• **Your objective**:
Provide only the number of lines below that contain the word "smallest".

• **Extracted data**:
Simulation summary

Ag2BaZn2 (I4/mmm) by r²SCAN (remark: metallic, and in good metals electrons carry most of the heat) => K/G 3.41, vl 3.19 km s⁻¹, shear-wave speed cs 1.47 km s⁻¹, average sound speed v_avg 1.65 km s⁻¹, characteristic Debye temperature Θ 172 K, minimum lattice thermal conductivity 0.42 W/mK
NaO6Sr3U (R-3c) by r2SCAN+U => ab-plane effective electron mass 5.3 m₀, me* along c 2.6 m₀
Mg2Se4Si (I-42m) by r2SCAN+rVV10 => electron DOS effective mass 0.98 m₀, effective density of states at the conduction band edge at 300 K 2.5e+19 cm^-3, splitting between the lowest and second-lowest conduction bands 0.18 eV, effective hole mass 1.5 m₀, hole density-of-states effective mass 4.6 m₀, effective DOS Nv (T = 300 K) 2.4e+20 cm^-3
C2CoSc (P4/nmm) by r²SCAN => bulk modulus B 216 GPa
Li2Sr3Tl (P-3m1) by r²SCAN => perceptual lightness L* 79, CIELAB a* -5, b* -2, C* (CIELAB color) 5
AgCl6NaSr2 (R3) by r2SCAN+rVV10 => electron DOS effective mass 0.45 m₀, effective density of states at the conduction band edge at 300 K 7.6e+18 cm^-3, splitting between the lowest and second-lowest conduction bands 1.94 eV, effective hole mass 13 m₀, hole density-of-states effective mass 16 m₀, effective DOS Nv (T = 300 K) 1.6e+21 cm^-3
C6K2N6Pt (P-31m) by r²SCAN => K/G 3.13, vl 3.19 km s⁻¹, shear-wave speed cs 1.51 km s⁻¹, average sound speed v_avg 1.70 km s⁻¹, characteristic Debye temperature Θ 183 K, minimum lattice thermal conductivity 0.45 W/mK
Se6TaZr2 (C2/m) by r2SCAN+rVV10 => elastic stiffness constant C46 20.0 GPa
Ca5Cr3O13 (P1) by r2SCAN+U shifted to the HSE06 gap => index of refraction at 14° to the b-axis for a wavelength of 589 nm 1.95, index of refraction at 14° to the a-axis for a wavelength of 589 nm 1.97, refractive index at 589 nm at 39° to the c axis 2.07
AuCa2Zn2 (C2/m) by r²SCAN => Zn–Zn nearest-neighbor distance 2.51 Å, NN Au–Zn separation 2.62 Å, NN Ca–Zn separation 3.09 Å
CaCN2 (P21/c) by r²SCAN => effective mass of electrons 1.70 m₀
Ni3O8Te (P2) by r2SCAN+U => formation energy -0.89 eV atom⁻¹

--

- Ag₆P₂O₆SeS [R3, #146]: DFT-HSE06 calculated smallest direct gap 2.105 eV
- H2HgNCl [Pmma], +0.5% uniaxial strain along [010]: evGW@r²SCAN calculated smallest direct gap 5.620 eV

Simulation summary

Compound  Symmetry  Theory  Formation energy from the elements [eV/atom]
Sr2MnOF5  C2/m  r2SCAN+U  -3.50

• **Reply to the exercise**:
2